Your goal: Read the entries below and pull out each line with the string "structures".

Input:
- Opening Delimiter -

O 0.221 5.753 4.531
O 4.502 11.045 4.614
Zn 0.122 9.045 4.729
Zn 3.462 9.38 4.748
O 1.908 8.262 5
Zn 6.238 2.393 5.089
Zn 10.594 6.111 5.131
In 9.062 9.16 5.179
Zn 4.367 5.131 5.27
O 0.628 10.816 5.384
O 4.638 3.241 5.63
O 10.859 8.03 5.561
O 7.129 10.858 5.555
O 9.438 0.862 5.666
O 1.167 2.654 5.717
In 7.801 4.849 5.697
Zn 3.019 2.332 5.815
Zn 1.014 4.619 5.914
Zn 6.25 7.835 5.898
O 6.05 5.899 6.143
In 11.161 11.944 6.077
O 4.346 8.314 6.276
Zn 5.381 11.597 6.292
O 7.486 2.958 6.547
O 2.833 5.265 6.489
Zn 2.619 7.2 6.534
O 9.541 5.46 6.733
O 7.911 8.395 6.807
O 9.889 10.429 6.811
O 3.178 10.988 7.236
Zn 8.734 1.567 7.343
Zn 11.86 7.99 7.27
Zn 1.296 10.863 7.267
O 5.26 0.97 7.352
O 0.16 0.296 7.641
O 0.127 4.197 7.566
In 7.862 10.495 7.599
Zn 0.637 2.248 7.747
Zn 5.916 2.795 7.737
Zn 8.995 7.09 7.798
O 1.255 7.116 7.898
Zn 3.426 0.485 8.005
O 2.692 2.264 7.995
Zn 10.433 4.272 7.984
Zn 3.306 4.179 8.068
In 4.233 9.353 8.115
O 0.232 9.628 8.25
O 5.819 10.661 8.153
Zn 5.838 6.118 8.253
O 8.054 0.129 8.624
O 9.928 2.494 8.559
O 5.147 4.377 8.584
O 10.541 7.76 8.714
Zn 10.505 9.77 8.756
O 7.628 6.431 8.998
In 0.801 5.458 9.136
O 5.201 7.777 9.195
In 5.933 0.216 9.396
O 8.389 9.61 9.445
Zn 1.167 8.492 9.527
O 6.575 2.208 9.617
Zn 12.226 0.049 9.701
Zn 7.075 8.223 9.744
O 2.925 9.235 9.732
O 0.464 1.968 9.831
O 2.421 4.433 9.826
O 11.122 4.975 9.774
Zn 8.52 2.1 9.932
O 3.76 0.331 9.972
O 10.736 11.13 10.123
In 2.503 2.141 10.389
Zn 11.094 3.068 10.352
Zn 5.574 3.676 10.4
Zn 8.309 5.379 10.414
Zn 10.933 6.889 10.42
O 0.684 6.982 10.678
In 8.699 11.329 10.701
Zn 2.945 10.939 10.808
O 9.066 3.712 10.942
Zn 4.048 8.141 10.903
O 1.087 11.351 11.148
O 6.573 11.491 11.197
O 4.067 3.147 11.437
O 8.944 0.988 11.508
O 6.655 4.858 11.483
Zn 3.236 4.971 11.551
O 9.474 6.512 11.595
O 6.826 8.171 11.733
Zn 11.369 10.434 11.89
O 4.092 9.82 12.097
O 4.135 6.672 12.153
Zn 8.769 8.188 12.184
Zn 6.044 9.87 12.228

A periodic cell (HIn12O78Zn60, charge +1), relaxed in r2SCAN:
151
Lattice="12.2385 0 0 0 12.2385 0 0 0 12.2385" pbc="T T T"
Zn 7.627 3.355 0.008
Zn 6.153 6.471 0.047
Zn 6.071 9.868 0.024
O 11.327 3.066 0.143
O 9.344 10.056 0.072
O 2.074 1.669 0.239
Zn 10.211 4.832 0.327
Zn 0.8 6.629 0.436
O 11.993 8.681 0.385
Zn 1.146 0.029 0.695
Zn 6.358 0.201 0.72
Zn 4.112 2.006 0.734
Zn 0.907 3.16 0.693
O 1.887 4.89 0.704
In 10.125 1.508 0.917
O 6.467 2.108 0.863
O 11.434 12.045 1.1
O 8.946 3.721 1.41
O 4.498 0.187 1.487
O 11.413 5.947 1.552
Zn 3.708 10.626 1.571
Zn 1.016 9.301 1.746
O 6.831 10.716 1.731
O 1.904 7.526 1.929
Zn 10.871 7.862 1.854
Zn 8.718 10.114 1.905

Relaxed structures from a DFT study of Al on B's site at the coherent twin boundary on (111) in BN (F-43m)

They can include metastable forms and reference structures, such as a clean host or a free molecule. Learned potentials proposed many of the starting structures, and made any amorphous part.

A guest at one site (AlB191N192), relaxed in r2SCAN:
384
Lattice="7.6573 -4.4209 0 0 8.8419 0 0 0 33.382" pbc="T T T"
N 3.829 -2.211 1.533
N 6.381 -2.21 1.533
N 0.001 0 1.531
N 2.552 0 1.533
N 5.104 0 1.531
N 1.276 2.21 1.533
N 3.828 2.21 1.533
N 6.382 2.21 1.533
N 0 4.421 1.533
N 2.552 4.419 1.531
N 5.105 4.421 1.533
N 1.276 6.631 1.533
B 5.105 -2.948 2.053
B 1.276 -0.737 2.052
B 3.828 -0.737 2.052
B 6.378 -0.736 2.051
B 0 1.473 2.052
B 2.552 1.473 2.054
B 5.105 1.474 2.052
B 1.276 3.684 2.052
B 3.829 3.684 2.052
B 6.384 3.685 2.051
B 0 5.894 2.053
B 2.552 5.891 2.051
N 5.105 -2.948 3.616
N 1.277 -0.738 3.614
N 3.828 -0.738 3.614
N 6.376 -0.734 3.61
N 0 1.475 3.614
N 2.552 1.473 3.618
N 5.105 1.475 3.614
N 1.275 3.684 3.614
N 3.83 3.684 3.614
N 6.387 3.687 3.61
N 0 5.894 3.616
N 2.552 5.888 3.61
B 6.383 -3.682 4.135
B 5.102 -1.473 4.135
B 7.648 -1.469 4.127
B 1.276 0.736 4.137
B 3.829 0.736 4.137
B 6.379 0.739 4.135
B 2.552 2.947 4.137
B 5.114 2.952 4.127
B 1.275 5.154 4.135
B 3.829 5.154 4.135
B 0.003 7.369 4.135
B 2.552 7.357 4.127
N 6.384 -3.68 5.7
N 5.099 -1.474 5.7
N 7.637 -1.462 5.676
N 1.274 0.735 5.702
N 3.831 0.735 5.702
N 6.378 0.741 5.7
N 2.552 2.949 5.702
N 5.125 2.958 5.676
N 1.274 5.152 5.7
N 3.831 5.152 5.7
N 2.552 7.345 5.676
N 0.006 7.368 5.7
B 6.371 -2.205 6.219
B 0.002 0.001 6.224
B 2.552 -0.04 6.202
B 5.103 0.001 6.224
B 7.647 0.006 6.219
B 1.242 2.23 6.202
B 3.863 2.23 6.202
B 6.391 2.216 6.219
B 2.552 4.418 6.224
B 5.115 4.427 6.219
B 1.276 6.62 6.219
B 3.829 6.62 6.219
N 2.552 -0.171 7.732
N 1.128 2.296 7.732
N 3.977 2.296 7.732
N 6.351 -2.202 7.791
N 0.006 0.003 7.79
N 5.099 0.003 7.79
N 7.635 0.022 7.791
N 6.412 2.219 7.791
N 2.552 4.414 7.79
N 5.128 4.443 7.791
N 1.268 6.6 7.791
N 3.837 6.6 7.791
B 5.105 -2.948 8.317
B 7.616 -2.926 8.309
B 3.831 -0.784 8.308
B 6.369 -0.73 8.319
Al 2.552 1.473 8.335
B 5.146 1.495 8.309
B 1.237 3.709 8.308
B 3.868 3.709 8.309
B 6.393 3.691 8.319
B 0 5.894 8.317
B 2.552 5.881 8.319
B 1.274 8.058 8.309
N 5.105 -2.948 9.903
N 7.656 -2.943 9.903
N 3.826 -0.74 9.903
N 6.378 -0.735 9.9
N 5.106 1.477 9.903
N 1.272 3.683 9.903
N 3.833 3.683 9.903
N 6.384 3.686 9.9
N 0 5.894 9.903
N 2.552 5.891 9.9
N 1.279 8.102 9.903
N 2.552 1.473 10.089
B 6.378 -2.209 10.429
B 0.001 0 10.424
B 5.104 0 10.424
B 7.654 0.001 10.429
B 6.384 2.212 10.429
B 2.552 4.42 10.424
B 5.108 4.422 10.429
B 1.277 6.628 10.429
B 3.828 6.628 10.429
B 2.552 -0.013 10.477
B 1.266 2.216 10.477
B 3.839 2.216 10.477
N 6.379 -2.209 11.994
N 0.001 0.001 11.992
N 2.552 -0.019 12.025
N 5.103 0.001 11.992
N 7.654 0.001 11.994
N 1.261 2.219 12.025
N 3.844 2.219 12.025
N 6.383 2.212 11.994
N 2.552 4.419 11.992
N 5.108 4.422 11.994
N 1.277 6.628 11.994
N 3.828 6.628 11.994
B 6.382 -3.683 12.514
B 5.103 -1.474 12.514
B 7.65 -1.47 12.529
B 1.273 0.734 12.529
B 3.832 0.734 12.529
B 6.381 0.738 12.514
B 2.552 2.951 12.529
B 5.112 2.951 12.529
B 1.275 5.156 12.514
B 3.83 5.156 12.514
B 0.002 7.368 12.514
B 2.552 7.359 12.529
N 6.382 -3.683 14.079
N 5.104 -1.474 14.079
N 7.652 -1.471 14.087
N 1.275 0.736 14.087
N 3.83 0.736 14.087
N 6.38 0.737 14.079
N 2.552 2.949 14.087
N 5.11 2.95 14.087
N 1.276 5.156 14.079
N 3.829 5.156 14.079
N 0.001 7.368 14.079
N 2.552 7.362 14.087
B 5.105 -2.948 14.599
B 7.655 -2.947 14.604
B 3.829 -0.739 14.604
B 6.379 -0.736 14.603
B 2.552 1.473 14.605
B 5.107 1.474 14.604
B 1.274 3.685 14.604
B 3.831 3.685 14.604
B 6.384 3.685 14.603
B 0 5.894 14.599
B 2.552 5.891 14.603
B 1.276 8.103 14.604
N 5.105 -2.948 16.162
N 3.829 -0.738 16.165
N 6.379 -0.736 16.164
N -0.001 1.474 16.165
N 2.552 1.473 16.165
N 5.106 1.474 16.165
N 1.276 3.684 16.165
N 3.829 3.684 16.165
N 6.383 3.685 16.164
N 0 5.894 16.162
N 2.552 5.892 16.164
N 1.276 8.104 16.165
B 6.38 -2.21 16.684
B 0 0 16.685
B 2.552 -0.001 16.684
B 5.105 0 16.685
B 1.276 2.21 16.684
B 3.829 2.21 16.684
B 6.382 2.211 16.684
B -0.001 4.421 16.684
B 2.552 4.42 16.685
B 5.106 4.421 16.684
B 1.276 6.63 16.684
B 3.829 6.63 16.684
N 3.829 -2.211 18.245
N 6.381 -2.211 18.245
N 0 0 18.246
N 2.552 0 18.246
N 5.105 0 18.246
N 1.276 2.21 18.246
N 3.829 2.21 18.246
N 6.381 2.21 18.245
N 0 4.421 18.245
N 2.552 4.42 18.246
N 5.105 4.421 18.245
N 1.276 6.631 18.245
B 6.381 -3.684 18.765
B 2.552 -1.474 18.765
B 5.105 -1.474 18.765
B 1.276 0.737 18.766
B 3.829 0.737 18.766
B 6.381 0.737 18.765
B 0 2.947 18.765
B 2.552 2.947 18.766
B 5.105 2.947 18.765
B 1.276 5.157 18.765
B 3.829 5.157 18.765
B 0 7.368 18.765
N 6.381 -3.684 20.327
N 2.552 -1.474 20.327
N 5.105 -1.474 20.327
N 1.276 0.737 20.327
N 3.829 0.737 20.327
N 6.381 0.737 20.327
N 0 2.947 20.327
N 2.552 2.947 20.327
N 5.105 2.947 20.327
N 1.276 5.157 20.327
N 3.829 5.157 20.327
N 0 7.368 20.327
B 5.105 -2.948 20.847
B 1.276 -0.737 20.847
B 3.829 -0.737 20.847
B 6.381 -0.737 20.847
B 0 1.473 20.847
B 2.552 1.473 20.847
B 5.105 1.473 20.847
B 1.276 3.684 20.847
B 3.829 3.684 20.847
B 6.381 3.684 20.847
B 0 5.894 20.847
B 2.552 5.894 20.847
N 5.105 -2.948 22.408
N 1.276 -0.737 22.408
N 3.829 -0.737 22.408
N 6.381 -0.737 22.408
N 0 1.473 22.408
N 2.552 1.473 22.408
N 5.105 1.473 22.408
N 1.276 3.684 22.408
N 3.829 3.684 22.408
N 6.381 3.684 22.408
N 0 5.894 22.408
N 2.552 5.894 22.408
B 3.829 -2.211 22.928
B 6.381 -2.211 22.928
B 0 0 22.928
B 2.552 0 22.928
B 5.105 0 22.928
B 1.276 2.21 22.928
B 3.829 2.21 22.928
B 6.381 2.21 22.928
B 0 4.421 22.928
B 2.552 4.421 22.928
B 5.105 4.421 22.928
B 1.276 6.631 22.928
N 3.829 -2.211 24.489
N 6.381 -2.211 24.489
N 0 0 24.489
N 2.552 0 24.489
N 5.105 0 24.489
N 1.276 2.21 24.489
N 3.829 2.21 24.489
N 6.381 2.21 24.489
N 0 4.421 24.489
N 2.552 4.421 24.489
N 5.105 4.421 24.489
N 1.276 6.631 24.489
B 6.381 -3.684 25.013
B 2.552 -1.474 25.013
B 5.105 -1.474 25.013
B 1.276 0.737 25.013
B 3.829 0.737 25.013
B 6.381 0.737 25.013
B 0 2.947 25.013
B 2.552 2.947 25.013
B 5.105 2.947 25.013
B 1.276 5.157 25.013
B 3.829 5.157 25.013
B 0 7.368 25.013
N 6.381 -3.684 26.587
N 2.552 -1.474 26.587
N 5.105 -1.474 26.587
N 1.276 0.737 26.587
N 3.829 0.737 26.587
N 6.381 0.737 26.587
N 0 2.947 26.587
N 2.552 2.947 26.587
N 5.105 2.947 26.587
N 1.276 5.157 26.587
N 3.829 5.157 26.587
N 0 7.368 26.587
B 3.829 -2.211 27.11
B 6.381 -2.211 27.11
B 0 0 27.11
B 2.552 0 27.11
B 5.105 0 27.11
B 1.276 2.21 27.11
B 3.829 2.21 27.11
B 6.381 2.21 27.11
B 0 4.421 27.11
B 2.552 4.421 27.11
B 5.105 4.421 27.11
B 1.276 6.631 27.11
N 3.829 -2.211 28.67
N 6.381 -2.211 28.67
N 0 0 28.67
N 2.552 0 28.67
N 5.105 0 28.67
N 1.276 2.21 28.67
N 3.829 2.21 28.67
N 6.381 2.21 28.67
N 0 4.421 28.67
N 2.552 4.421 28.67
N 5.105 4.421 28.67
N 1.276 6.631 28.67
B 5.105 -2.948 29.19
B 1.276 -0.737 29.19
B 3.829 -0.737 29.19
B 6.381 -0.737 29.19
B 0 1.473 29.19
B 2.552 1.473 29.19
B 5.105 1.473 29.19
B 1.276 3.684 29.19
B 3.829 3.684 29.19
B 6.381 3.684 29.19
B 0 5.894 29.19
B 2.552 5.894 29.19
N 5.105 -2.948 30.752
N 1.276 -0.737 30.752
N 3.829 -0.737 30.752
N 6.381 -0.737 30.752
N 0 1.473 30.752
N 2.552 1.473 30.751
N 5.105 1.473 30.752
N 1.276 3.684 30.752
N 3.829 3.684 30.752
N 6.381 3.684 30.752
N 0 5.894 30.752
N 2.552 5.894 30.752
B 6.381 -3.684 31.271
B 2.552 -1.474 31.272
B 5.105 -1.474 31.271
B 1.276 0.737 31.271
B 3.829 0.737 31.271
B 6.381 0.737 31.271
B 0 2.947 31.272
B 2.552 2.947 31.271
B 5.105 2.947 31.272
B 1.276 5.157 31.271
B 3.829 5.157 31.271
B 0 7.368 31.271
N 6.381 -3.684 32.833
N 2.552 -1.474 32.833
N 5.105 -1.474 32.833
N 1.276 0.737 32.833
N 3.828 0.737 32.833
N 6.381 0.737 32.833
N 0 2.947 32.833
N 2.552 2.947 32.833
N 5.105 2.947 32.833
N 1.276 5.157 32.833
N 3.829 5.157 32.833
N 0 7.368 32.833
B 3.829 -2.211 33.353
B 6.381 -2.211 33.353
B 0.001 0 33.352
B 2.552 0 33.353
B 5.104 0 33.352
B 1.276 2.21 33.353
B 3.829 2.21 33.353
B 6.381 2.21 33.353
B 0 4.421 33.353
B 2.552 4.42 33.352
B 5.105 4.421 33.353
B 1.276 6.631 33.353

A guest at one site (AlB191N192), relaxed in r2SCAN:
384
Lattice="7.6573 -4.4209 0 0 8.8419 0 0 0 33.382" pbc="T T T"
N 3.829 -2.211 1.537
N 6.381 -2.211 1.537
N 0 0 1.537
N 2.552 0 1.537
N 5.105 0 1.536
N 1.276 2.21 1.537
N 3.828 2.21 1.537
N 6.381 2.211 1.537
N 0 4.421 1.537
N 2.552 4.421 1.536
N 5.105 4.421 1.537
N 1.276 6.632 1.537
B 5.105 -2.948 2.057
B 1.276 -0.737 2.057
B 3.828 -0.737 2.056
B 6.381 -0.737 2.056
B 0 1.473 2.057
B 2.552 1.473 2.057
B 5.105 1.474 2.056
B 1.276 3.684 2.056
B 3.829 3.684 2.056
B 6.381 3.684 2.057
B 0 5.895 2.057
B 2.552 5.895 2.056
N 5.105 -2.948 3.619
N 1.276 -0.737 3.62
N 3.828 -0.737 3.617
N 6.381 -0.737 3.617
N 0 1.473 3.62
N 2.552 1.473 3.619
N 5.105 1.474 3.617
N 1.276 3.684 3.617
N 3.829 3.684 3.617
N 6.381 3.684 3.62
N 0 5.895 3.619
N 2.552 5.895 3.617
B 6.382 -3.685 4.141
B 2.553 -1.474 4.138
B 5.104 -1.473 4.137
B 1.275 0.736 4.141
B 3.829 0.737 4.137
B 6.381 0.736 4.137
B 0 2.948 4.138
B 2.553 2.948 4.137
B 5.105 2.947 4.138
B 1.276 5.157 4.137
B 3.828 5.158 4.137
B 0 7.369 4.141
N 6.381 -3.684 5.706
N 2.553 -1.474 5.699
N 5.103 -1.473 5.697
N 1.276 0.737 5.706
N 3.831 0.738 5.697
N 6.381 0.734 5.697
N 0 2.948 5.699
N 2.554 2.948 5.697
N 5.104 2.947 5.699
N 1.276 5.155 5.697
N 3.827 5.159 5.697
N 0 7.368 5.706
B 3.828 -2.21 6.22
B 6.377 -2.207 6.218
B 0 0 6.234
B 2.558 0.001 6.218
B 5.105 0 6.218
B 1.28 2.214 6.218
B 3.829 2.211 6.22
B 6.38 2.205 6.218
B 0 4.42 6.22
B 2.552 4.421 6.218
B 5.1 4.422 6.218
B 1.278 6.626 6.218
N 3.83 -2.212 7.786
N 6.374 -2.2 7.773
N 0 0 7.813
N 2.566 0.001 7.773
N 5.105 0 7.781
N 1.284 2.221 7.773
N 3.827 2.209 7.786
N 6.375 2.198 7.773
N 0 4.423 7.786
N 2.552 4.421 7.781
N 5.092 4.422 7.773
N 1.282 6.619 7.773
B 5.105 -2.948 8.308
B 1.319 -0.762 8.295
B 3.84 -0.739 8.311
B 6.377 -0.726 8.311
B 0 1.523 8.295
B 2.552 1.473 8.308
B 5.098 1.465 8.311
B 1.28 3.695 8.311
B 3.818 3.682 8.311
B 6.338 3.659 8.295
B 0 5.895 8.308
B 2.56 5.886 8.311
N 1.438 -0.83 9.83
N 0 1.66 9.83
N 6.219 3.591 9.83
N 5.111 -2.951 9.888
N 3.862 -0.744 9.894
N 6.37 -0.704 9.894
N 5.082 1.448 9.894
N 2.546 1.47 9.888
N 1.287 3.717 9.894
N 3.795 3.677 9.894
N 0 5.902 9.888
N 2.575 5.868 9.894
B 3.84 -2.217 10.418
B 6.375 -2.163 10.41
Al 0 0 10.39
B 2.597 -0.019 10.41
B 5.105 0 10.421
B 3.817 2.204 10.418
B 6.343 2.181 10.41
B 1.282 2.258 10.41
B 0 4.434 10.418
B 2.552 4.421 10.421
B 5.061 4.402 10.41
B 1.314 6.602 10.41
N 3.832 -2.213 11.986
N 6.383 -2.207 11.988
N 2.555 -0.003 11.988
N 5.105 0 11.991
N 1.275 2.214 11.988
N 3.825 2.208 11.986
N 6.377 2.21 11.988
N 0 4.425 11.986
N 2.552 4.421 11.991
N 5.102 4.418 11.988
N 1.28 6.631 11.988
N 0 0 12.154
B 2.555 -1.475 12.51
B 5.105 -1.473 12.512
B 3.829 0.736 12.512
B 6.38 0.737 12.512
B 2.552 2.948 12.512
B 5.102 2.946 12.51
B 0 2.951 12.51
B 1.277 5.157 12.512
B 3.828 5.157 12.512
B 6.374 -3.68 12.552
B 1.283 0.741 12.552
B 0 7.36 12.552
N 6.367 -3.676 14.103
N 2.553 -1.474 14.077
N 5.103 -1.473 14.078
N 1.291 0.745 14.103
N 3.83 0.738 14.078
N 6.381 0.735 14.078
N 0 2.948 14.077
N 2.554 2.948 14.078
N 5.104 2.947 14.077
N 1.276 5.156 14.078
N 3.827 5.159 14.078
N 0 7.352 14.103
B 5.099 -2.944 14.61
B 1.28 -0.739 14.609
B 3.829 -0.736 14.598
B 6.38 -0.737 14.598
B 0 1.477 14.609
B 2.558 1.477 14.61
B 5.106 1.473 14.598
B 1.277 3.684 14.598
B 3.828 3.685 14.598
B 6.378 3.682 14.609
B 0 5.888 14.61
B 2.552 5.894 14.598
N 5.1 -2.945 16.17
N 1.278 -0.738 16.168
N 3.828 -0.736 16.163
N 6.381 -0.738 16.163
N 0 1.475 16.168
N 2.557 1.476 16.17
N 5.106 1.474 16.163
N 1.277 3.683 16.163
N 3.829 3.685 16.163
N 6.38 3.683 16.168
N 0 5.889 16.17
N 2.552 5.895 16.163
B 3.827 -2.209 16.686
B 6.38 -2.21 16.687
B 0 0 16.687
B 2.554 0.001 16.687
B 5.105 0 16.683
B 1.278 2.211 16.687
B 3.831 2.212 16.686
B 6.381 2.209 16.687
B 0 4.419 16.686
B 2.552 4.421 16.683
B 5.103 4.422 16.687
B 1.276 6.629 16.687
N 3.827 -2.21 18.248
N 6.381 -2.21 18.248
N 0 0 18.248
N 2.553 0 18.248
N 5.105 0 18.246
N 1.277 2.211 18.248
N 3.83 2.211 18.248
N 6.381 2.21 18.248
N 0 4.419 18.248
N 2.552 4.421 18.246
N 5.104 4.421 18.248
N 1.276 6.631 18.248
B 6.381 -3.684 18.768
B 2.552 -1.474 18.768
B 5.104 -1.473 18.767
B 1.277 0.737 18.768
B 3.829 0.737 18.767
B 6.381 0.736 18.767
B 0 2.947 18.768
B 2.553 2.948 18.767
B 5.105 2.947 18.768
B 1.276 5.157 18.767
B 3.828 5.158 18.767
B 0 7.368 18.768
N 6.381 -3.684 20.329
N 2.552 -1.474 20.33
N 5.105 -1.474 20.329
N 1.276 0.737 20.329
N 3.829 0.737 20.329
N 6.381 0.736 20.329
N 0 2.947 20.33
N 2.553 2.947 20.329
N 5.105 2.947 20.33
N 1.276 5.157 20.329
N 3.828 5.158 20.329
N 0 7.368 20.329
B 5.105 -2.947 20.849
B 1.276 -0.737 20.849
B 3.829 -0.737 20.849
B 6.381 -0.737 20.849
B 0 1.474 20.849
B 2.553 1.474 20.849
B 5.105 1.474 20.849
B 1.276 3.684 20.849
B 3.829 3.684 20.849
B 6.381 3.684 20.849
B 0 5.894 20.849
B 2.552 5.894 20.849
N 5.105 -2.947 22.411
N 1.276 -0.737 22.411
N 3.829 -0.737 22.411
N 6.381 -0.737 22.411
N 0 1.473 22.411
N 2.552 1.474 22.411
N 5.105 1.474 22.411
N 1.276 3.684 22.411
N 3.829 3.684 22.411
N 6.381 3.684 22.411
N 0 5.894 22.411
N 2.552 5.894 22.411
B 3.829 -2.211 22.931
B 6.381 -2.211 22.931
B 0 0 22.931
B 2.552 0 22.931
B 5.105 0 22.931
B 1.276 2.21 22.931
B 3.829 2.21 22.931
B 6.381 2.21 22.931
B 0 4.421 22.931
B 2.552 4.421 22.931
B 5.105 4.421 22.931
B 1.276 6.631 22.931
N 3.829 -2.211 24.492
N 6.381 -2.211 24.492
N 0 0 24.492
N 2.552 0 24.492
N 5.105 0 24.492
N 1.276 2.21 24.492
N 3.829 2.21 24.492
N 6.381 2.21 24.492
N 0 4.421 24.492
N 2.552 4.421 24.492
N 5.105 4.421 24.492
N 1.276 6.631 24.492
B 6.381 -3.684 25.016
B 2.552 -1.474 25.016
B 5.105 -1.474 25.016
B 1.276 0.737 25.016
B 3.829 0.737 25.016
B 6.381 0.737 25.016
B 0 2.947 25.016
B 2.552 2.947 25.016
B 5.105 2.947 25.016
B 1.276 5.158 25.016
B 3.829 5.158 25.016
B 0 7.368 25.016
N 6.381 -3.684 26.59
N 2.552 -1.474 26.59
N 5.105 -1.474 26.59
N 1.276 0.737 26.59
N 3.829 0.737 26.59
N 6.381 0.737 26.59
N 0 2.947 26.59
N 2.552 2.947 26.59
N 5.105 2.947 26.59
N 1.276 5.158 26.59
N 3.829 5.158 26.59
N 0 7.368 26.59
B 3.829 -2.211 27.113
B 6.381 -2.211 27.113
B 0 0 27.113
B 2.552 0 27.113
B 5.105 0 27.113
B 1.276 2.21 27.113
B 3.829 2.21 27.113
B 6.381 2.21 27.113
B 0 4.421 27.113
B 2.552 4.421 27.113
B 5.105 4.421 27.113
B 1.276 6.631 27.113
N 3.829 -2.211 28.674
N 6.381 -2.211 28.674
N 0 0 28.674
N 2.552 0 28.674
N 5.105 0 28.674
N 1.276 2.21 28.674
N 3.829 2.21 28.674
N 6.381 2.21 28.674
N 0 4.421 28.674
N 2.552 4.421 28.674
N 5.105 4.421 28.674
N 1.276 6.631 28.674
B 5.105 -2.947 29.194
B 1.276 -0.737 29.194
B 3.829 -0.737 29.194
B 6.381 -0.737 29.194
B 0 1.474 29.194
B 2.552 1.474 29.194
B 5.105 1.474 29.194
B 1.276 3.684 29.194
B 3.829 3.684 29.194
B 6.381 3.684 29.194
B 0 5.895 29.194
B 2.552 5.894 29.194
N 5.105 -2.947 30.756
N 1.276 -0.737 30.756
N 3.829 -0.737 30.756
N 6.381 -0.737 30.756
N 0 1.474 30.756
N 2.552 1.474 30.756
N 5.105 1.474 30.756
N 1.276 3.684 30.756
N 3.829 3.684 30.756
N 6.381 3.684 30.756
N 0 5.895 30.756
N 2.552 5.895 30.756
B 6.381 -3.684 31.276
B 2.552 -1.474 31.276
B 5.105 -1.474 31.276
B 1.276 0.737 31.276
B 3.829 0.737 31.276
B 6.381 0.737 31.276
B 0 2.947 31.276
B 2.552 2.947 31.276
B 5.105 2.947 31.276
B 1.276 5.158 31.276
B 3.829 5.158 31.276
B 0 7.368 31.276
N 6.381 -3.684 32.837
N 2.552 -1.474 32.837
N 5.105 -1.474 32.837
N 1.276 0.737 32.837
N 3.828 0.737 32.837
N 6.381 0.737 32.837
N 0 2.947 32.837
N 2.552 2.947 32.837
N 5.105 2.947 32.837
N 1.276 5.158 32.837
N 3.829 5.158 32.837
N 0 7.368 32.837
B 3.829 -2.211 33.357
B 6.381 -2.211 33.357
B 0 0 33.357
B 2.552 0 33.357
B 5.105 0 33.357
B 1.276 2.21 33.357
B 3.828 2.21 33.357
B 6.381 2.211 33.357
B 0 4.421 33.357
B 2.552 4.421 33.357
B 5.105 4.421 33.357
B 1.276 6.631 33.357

- Closing Delimiter -

Answer box:
Relaxed structures from a DFT study of Al on B's site at the coherent twin boundary on (111) in BN (F-43m)
They can include metastable forms and reference structures, such as a clean host or a free molecule. Learned potentials proposed many of the starting structures, and made any amorphous part.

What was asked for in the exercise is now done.